### TASK REQUIREMENTS
Find all lines in the records that include the word "flat", and copy them out.

- Opening Delimiter -

Task: estimate the RPBE//rev-vdW-DF2 result for Si2H6 adsorbed on Si-terminated NiSi2(111) precovered with 3.3 acac per nm² (1.54 nm² cell, acac: acetylacetonate) (remark: the same calculation in rev-vdW-DF2 missed its lab check on clean surfaces).
Answer: adsorption energy (negative values indicate binding) -0.03 eV

Q: What does LC-ωPBE-D3(BJ)/SMD//B3LYP-D4 give for aqueous Si-N bond scission in Si(NHSiH3)3-NH2 (a cluster representing silicon nitride) by H3PO4 in the presence of H3O⁺ (with 3 extra water molecules treated explicitly, 1 mol L⁻¹ preassembled etchant, via an associative pathway) (remark: this method missed its lab check; ωB97M-V's Si-N barriers are far below those from measured etch rates)?
A: The effective activation Gibbs energy at 25 °C (maximum rise above the lowest preceding minimum, reactants included) is 19.3 kJ mol⁻¹ and the log10 of the reaction rate per bond in 1/s from the Eyring equation at 25 °C with the preassociated etchant complex at 1 M is 9.4.

Q: What does rev-vdW-DF2 give for a 6-atom Cu cluster on bare InP(110) (unreacted with the surface) (remark: the same calculation in r2SCAN+rVV10 missed its lab check; may include a change of the surface itself; an atom lies within the surface; rests on an intact structure that is metastable against reacting with the surface; the flat form isn't level)?
A: The energy of the heaped or upright form less the flat-lying form is -0.14 eV.

Task: estimate the PBEsol ΔSCF on r2SCAN geometries result for V_In–Sn_In in GaInO4Zn (P2/m) (Ga and Zn ordered in rows, charge -2, on the In site with 6 O at 2.15 to 2.21 Å and the In site with 6 O at 2.17 to 2.23 Å, atom: O with 1 Zn at 1.88 Å and 2 In at 2.06 Å, 2.4 Å from the defect) (remark: such values missed their lab check).
Answer: ΔE_B(O 1s) relative to the same site in the perfect lattice -1.49 eV and O 1s binding energy minus its site-averaged value in the defect-free lattice -1.73 eV

Task: estimate the r²SCAN result for Cl on O's site in amorphous In-Ga-Zn oxide (In:Ga:Zn = 10:1:1) (charge +1, as a chloride ion, with Cl bonded to In at 2.52 Å, In at 2.59 Å, In at 2.61 Å, In at 2.96 Å) (remark: a learned potential made the glass).
Answer: highest harmonic vibrational frequency of the defect atoms (host fixed) 302 cm⁻¹ and Bader charge q_Bader of that Cl -0.65 e

Q: What does ωB97M-V/SMD//B3LYP-D4 give for SiH(OH)-Si bond cleavage on model Si(100) (edge of a Si10 cage, H caps, etchant: F⁻, solvent: water) (associative pathway, 3 additional explicit waters, etchant concentration 1 mol/L) (remark: this method missed its lab check)?
A: The gas-phase electronic component of the free-energy barrier at 25 °C is -109.4 kJ mol⁻¹, the solvation contribution to the Gibbs free energy of activation (implicit solvent, 25 °C) is 80.5 kJ mol⁻¹, the zero-point correction to the Gibbs free energy barrier at 25 °C is 11.8 kJ mol⁻¹, the finite-temperature enthalpy correction to the Gibbs free energy barrier (without ZPVE) at 25 °C is -3.2 kJ mol⁻¹ and the −TΔ‡S (25 °C) is 64.9 kJ mol⁻¹.

Q: What does harmonic transition-state theory on rev-vdW-DF2 give for RhCl(CO)* → RhCl* + CO* on Rh(111) (remark: this method missed its lab check on barriers; an earlier saddle may be higher)?
A: The log10 k_fwd (s⁻¹) at 200 °C is 7.5, the log10 k_fwd (s⁻¹) at 300 °C is 8.4, the log10 k_fwd (s⁻¹) at 400 °C is 9.0 and the log10 of the site-normalized backward rate constant in s⁻¹ at unit coverages, 300 °C is 12.2.

Task: estimate the HSE06+rVV10 on r2SCAN+rVV10 geometries result for single Ga atom on freestanding 1T-PtS2 monolayer with one S vacancy in the top S layer (remark: the same calculation in r2SCAN+rVV10 missed its lab check; may not be converged; a lower state that displaces an atom of the sheet isn't counted).
Answer: −ΔE_ads at the most stable site, relative to the free atom 3.37 eV and energy at the most stable site relative to an adatom on the pristine sheet -1.64 eV

Task: estimate the RPBE//rev-vdW-DF2 result for the reaction TiF4(g) + 4 SiH4(g) → TiSi2(s) + 2 SiF2(g) + 8 H2(g) (remark: this method missed its lab check, putting depositions too far uphill).
Answer: ZPE-uncorrected reaction energy (electronic energies only) 2.35 eV, free energy of reaction, ΔG_r, at 200 °C and a partial pressure of 1 bar for each gas -0.70 eV, free energy of reaction, ΔG_r, at 300 °C and a partial pressure of 1 bar for each gas -1.27 eV and free energy of reaction, ΔG_r, at 400 °C and a partial pressure of 1 bar for each gas -1.85 eV

Task: estimate the ωB97M-V//ωB97X-D3(BJ) result for the gas-phase conversion of SiHCl3 to SiCl3OCH(CH3)2 via protonolysis by CH3CH(CH3)OH with release of H2 (remark: this method missed its lab check on activation energies).
Answer: activation enthalpy at 298 K relative to the separated reactants on the singlet surface 106.6 kJ mol⁻¹

Task: estimate the r2SCAN ΔSCF result for an O atom (bonded to 1 Si at 1.60 Å and 1 Mo at 1.95 Å with an angle of 151°; 2.0 Å into the amorphous SiO2 from the electrode's outer plane) in a stack of amorphous SiO2 capacitor with Mo(110) electrodes and 1.8 excess O atoms per nm² (remark: atoms' shifts narrowly missed their lab check; one small model of the interface; the stack has a lower, rebuilt form; the shift's zero is unsure by a few tenths of an eV).
Answer: oxygen 1s binding energy minus its average over the amorphous SiO2 region 3 to 5.5 Å away from the metal -1.95 eV

Q: What does r2SCAN+rVV10 give for Sn(NMe2)4 adsorbed on Ru(0001), with a full layer of H in fcc hollows (coverage 0.99 per nm², reacted: split into SnC6H18N3 (on Ru) and C2H7N (with H from the surface, unbound), 1 Sn-N bond opened) (remark: not checked against measurements; other products may be lower)?
A: The E_ads for reactive adsorption from the gas phase (negative if exothermic) is -2.25 eV.

Task: estimate the rev-vdW-DF2 result for *NH2 + *O → *NH + *OH on the mixed Co/Si-terminated CoSi2(110) surface.
Answer: N-H bond length in the transition state (breaking bond) 1.48 angstrom, H–O distance in the transition state, forming bond 1.15 angstrom, transition-state imaginary-mode wavenumber with immobile slab atoms, sign dropped 693 cm⁻¹, net atomic Bader charges summed over the adsorbate in the transition state -2.32 e and ΔE_ZPE‡ for the forward reaction -0.14 eV

Task: estimate the r2SCAN+rVV10 result for B2H6 on the bare molybdenum (110) surface (coverage 0.89 per nm², reacted: split into B2H5 (on Mo) and H (on Mo), 2 B-H bonds opened).
Answer: nonlocal correlation contribution to the adsorption energy (dispersion) -0.36 eV

Q: What does transition-state theory on HSE06-D3(BJ)//r2SCAN+rVV10 give for the reaction O-H* + MoO2Cl2 → O-MoO2Cl* + HCl at a full inhibitor layer of butylphosphonic acid (bound by BuPO3H2 + OH* → PC4H10O3* + H2O; 3.3 per nm²) on a-HfO2 (6.7 OH/nm²) (in-plane cell area 1.19 nm², pressure of the gas 10 Pa) (remark: not checked against measurements; one patch of a glass that a learned potential made; with estimated vibrations)?
A: The log10 of the net rate per site in s⁻¹ at 250 °C, ignoring competing reactions is -1.6, the log10 of the net rate per site in s⁻¹ at 400 °C, ignoring competing reactions is -1.4 and the log10 of the net rate per site in s⁻¹ at 550 °C, ignoring competing reactions is -1.3.

Task: estimate the ωB97M-V/C-PCM//B3LYP-D4 result for the aqueous reaction H2O + H6O10Si6 (SMILES O[Si]12O[SiH]3O[SiH]4O[SiH](O3)O[SiH](O[SiH](O4)O1)O2) → H8O11Si6 (SMILES O[SiH]1O[SiH]2O[SiH](O1)O[SiH]1O[SiH](O2)O[Si](O)(O)O1) (solutes in molecular (undissociated) form, 1 M in pure water, implicit solvation only) (remark: checked against only a few measurements).
Answer: free-energy change ΔG from reactants to products at 25 °C 13.8 kJ mol⁻¹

- Closing Delimiter -

### EXERCISE RESULT
Q: What does rev-vdW-DF2 give for a 6-atom Cu cluster on bare InP(110) (unreacted with the surface) (remark: the same calculation in r2SCAN+rVV10 missed its lab check; may include a change of the surface itself; an atom lies within the surface; rests on an intact structure that is metastable against reacting with the surface; the flat form isn't level)?
A: The energy of the heaped or upright form less the flat-lying form is -0.14 eV.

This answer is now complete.